> Task item: One line at a time, check the entries below for the word "sites", and copy each line that has it.

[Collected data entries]
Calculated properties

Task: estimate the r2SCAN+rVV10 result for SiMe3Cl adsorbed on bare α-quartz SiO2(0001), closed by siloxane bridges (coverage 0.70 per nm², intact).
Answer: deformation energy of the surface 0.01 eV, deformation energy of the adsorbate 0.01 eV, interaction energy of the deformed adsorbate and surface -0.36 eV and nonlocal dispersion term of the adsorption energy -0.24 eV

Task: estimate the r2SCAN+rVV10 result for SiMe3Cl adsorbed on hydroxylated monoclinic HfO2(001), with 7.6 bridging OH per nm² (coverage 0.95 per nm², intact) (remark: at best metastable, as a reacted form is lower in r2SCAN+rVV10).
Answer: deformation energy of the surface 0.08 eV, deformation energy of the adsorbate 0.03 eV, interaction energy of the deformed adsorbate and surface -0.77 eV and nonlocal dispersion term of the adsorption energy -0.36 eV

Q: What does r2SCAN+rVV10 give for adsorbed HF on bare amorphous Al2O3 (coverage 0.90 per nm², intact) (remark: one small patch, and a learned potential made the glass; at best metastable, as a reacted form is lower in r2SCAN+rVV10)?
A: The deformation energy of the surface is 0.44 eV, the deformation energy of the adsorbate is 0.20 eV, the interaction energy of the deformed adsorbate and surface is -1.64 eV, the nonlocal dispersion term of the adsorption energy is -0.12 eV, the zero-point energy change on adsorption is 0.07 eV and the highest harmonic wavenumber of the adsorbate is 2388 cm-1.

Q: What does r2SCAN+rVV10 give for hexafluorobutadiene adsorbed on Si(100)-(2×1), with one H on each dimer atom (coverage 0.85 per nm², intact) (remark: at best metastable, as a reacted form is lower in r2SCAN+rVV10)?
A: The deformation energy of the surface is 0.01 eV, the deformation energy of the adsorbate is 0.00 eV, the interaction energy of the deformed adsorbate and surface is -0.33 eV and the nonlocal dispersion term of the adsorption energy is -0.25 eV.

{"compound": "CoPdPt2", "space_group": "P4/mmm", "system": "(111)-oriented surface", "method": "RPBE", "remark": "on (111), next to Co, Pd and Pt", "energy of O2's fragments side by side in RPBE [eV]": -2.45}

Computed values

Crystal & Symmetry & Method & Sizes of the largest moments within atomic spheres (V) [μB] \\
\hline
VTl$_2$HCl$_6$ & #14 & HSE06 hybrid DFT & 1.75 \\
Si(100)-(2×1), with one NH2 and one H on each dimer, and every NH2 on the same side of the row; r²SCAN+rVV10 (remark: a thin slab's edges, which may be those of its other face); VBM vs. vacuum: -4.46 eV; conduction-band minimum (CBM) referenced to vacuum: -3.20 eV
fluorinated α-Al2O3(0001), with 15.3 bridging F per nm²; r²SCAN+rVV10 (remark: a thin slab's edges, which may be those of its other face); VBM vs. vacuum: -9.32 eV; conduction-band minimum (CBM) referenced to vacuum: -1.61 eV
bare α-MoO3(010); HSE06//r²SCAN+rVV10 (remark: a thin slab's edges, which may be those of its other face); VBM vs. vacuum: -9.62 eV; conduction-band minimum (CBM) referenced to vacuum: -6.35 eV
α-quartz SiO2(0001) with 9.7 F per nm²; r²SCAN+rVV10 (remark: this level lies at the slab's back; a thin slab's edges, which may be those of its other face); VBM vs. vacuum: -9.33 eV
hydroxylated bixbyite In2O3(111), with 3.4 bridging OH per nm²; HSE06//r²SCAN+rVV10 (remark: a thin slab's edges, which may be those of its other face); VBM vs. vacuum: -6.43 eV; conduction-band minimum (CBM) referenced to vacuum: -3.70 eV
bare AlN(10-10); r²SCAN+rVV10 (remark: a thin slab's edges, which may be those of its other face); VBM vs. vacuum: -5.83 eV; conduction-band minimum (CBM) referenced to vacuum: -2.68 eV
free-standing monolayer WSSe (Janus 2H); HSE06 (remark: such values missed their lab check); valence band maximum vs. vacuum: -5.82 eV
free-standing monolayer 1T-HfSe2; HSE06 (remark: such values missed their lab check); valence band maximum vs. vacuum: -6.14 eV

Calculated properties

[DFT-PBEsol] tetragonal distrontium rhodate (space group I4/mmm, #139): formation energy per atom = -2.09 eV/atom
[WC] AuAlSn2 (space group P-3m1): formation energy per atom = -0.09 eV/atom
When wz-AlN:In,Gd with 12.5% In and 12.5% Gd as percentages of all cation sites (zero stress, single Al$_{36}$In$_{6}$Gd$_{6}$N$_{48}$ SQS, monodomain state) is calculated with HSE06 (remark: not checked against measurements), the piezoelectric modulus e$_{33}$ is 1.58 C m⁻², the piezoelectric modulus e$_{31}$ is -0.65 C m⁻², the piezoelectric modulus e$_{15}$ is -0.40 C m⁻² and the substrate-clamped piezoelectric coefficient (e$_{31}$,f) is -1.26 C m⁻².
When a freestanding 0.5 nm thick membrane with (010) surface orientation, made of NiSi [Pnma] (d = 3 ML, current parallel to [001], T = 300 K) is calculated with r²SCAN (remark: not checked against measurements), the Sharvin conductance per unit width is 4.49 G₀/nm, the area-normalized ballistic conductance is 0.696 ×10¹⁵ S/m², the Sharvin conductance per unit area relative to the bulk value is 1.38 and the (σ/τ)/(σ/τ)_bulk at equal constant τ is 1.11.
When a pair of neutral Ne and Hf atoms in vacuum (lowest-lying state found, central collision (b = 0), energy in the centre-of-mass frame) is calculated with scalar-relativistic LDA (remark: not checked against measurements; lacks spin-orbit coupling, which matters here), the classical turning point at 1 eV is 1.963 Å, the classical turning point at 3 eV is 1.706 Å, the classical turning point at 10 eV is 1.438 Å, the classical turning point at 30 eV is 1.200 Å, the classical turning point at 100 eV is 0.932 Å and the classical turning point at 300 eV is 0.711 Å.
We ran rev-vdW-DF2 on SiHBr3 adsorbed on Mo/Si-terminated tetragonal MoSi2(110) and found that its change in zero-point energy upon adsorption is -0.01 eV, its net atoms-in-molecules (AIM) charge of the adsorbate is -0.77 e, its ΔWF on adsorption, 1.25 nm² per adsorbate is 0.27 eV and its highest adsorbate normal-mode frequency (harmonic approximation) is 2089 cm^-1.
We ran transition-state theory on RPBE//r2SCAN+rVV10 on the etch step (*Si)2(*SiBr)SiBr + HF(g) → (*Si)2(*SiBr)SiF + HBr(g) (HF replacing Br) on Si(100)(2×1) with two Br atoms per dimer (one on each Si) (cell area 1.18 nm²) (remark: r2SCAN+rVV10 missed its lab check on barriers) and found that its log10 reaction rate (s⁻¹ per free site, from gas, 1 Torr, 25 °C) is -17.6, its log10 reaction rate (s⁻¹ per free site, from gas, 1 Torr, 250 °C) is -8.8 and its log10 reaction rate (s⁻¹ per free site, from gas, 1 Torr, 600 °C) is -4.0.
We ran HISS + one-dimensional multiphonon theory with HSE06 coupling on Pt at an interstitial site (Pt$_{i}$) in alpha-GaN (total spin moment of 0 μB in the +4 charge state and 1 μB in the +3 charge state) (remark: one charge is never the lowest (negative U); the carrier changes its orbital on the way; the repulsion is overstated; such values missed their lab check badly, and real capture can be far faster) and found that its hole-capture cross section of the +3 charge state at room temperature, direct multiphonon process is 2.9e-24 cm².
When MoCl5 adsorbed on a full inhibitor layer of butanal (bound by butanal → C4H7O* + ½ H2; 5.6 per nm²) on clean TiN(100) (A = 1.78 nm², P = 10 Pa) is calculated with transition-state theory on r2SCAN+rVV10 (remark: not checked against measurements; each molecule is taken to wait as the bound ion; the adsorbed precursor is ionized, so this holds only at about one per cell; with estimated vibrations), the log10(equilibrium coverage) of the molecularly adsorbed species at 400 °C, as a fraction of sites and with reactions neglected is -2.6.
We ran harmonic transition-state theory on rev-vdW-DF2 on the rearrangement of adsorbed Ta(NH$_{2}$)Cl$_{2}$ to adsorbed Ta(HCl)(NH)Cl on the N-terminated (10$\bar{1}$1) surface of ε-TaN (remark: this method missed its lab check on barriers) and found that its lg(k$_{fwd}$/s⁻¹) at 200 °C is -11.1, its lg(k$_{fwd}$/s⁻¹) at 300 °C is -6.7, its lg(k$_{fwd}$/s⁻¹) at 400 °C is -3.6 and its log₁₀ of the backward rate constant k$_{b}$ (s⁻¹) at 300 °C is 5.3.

> Written solution:
When wz-AlN:In,Gd with 12.5% In and 12.5% Gd as percentages of all cation sites (zero stress, single Al$_{36}$In$_{6}$Gd$_{6}$N$_{48}$ SQS, monodomain state) is calculated with HSE06 (remark: not checked against measurements), the piezoelectric modulus e$_{33}$ is 1.58 C m⁻², the piezoelectric modulus e$_{31}$ is -0.65 C m⁻², the piezoelectric modulus e$_{15}$ is -0.40 C m⁻² and the substrate-clamped piezoelectric coefficient (e$_{31}$,f) is -1.26 C m⁻².
When MoCl5 adsorbed on a full inhibitor layer of butanal (bound by butanal → C4H7O* + ½ H2; 5.6 per nm²) on clean TiN(100) (A = 1.78 nm², P = 10 Pa) is calculated with transition-state theory on r2SCAN+rVV10 (remark: not checked against measurements; each molecule is taken to wait as the bound ion; the adsorbed precursor is ionized, so this holds only at about one per cell; with estimated vibrations), the log10(equilibrium coverage) of the molecularly adsorbed species at 400 °C, as a fraction of sites and with reactions neglected is -2.6.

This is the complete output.